- **WHAT YOU NEED TO DO**
Across the records below, report how many lines include the word "highest", stating the number alone.

- **RECORDS PROVIDED**
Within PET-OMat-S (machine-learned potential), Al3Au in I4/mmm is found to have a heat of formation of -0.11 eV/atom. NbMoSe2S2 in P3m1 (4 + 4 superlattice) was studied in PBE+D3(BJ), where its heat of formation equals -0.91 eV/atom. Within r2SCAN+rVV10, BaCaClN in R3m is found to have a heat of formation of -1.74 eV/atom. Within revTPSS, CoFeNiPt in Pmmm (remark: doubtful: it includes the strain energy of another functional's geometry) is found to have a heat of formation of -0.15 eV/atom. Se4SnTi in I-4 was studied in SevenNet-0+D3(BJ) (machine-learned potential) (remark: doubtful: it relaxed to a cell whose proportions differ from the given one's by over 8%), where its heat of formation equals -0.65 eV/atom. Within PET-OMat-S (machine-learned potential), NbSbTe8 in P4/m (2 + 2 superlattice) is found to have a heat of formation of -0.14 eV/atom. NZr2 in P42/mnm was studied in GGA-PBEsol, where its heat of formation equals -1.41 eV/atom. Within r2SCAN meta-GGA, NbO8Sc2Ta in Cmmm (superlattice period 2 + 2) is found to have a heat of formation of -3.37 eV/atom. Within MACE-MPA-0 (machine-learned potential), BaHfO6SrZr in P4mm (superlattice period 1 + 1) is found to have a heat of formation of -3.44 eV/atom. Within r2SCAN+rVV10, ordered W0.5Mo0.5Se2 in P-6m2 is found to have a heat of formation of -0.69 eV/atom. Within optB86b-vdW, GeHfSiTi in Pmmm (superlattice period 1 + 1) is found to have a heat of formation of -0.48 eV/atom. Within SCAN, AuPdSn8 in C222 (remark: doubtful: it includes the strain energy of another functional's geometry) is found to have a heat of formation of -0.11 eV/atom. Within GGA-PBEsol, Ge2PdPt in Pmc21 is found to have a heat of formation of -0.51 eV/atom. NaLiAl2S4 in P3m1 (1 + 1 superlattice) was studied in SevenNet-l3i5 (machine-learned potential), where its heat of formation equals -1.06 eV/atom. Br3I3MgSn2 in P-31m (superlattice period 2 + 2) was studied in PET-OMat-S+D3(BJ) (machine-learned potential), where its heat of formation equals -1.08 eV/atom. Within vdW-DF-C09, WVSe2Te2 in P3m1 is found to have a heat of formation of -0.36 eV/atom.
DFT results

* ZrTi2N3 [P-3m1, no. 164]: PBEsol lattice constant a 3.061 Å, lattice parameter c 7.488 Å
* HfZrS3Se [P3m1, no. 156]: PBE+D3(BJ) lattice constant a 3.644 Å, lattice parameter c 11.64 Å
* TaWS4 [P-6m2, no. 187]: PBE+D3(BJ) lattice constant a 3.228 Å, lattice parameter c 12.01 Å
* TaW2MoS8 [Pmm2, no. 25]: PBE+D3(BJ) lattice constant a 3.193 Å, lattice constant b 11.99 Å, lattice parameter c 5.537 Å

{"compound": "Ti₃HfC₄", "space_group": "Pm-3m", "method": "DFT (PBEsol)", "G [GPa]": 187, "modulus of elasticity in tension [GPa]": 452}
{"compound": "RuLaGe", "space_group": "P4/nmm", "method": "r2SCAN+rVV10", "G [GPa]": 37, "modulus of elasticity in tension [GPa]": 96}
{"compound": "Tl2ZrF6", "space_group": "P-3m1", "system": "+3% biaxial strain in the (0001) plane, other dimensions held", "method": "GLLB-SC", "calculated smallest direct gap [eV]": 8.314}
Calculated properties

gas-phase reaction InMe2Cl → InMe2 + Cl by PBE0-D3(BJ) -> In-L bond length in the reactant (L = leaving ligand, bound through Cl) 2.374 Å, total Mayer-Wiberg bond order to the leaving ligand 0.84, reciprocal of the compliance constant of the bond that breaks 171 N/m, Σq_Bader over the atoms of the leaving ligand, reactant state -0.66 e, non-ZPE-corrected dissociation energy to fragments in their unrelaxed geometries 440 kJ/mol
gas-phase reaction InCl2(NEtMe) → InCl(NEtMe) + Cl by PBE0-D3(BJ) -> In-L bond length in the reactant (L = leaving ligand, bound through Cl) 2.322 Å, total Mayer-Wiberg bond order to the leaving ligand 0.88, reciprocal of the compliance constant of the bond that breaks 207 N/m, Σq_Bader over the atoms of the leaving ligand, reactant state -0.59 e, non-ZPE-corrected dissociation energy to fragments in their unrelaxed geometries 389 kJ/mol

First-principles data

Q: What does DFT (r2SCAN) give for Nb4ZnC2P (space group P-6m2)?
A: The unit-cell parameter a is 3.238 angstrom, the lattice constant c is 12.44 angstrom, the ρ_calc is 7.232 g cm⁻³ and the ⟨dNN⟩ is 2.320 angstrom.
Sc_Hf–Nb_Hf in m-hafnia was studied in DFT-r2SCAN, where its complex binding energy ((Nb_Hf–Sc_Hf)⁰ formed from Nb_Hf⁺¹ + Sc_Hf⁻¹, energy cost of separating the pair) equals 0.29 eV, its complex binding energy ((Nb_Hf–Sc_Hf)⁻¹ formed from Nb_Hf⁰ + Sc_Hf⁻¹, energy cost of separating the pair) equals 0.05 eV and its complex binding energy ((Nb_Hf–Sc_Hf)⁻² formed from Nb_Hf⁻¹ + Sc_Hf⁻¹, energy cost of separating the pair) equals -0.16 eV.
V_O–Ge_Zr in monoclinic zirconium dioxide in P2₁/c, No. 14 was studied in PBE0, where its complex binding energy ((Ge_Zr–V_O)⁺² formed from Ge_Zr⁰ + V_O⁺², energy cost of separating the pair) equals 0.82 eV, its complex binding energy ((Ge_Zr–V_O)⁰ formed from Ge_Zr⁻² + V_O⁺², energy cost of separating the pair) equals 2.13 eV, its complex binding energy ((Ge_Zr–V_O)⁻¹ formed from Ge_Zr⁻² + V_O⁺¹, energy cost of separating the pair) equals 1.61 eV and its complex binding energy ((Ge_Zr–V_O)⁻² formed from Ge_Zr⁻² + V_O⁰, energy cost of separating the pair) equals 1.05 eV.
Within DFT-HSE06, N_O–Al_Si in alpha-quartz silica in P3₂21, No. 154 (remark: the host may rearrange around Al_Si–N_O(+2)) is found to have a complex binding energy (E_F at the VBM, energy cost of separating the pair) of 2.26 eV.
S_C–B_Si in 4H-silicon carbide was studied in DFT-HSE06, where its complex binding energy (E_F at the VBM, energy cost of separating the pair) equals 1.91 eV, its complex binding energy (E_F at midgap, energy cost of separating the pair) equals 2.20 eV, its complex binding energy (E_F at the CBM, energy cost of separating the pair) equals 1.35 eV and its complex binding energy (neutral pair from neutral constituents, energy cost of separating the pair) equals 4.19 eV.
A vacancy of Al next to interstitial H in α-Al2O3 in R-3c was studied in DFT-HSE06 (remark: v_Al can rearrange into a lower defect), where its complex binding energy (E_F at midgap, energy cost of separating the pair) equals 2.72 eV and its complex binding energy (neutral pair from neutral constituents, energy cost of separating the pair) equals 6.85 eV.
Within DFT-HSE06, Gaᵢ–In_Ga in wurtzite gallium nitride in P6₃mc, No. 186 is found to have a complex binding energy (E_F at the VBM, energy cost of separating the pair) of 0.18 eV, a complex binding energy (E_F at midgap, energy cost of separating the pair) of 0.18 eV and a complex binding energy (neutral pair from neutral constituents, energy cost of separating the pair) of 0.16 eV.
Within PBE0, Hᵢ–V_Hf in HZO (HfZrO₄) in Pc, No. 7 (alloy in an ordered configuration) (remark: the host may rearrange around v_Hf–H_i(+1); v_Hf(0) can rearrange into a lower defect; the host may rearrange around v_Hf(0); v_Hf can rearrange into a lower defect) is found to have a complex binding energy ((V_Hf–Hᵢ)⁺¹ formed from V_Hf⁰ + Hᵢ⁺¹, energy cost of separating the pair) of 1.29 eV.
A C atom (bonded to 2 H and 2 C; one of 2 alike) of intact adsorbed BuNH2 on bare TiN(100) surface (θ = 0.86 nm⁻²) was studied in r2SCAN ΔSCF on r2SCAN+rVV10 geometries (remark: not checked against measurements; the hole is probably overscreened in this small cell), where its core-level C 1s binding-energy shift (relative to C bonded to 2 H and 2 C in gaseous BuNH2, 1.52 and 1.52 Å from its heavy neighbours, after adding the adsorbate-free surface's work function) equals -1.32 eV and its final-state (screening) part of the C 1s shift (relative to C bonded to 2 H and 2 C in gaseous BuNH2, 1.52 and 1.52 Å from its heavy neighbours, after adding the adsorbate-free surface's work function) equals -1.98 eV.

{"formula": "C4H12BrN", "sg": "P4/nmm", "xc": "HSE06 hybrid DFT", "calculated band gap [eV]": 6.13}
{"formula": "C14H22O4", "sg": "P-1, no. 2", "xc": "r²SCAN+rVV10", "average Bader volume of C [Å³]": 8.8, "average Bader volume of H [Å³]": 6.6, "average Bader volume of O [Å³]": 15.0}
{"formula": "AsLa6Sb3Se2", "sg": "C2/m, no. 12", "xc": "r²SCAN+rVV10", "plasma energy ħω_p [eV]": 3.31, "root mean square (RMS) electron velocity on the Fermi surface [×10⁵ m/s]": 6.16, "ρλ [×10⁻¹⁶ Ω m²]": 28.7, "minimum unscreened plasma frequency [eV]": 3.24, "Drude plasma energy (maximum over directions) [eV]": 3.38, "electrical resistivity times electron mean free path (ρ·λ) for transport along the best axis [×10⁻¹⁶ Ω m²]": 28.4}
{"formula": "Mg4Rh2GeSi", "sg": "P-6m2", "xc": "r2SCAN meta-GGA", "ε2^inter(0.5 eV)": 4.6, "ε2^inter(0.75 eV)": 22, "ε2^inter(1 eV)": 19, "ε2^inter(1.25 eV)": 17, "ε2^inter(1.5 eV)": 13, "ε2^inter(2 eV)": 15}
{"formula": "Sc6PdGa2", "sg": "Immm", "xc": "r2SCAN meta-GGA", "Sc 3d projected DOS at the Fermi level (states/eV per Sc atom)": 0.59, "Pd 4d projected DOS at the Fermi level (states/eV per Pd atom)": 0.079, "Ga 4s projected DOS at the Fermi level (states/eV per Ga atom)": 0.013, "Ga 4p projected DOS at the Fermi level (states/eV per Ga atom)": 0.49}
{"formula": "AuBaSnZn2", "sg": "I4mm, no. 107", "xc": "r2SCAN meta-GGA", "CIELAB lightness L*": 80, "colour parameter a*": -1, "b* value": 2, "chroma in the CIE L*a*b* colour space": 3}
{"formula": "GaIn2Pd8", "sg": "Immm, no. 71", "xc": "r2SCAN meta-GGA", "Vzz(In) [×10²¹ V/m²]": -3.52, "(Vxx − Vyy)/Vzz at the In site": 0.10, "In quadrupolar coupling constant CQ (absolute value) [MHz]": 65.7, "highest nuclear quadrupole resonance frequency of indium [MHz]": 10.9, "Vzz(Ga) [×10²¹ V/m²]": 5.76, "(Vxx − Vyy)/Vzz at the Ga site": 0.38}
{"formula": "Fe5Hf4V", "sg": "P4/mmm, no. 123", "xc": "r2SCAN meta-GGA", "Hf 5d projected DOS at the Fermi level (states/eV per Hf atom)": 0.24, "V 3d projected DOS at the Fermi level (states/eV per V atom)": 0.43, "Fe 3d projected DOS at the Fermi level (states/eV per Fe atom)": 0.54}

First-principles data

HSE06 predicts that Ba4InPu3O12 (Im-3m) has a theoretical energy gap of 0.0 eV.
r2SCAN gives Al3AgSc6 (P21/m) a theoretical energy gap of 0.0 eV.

* * *

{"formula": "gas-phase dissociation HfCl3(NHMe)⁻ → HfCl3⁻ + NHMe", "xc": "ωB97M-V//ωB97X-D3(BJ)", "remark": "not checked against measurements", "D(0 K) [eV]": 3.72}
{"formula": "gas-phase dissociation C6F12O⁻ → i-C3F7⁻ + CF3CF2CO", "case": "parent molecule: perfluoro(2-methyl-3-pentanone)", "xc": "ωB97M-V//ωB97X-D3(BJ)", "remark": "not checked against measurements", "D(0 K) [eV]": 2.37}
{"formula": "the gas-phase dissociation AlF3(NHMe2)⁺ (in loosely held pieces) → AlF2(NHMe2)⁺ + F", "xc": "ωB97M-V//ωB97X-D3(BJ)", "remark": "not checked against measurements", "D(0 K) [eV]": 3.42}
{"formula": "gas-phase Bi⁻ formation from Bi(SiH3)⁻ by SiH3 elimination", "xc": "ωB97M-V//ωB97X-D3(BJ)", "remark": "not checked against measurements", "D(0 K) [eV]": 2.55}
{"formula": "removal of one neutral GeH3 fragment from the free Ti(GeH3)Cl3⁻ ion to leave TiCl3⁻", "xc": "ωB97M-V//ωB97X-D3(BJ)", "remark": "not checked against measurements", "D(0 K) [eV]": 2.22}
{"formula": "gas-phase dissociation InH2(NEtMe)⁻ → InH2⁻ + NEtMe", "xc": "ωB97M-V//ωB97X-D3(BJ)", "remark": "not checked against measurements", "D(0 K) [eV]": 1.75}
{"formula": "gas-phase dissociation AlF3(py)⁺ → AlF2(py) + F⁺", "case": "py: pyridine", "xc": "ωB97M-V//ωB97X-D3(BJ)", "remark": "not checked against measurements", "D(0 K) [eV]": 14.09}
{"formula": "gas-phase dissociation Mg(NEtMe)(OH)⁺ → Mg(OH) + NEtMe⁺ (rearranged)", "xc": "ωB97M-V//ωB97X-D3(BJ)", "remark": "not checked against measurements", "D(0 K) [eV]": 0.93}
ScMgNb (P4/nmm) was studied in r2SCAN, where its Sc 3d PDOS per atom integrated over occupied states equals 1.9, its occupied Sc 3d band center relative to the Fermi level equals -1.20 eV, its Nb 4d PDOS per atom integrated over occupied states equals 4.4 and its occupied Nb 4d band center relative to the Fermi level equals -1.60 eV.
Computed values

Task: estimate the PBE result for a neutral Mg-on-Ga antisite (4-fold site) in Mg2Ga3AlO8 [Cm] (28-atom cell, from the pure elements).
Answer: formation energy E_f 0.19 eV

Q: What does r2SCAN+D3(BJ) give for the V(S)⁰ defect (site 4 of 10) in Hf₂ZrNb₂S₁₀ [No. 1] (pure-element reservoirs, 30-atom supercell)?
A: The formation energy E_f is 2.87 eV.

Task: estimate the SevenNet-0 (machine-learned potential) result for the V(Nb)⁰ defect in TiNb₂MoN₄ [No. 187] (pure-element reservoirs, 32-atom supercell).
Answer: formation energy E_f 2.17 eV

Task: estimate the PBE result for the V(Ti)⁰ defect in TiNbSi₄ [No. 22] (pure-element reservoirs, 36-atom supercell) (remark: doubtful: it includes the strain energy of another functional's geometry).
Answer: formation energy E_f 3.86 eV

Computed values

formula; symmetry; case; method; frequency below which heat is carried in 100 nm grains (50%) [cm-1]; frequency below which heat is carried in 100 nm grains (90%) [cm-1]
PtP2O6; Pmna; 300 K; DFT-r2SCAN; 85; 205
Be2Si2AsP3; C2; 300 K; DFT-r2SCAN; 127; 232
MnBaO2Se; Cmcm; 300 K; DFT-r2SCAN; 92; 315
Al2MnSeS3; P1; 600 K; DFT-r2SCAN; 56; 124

---

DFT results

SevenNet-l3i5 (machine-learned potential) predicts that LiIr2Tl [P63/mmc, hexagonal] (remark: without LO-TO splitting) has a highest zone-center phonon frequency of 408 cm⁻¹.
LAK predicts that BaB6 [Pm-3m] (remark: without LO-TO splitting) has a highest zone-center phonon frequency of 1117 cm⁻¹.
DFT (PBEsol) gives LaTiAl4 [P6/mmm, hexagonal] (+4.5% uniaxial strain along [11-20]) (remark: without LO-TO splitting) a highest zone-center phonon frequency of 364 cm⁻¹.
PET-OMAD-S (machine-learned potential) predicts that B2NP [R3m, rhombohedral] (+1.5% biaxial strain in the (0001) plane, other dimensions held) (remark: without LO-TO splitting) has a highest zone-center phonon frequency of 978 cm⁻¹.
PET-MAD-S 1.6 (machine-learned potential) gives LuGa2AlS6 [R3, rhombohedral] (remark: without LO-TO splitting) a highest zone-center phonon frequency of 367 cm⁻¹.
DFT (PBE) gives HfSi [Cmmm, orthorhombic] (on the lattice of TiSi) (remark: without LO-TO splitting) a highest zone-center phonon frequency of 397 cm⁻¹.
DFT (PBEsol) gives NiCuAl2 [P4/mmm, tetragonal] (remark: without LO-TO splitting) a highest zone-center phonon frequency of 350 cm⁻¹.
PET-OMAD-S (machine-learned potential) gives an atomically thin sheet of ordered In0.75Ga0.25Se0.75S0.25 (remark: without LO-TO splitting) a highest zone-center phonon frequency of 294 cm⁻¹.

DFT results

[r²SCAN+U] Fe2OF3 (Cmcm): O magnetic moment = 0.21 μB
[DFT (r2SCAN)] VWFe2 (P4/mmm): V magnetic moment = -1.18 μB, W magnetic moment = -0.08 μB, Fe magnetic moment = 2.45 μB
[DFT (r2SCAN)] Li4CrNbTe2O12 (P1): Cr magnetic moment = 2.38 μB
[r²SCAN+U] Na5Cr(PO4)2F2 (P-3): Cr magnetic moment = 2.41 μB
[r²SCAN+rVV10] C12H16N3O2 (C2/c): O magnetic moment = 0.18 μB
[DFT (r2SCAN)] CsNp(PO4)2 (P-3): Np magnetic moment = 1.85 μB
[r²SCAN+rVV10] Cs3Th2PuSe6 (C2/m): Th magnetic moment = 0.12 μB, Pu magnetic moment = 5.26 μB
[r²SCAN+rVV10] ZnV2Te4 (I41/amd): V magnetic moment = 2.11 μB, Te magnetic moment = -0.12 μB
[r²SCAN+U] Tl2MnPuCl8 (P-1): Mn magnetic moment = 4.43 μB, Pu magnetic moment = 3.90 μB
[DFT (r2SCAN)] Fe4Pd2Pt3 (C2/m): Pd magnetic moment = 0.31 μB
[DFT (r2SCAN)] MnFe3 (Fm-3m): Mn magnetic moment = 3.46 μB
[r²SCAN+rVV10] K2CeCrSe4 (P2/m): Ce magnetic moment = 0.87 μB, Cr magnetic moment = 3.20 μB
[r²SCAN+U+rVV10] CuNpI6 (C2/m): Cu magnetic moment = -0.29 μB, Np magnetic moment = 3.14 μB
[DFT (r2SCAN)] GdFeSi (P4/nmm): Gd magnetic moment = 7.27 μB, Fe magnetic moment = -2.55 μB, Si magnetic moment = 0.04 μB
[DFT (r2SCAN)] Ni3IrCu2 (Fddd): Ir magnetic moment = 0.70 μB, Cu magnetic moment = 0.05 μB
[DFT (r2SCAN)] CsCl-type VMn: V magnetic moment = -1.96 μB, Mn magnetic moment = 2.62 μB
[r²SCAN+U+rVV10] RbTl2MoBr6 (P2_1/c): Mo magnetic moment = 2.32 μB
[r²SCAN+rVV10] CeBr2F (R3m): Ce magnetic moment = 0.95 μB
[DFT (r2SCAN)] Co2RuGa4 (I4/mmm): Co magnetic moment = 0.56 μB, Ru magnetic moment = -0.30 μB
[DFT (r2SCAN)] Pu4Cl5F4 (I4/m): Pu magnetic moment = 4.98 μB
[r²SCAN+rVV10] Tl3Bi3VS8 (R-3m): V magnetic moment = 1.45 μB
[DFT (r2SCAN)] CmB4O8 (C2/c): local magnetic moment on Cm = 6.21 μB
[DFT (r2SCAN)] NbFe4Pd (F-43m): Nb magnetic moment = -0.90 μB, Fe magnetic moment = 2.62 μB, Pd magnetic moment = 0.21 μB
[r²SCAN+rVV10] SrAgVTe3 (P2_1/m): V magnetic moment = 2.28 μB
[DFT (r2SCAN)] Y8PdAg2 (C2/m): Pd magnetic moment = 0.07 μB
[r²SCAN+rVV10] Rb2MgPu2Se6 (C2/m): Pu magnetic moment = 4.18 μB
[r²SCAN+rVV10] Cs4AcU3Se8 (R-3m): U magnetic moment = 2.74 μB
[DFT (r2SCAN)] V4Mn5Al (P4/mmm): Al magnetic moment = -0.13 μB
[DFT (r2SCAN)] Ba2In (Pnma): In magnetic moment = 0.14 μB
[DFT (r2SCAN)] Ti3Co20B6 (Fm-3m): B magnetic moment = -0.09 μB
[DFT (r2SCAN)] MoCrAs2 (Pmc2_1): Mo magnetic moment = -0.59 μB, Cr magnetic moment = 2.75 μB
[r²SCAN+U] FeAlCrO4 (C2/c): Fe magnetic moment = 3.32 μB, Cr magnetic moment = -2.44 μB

- **RESPONSE TO THIS TASK**
9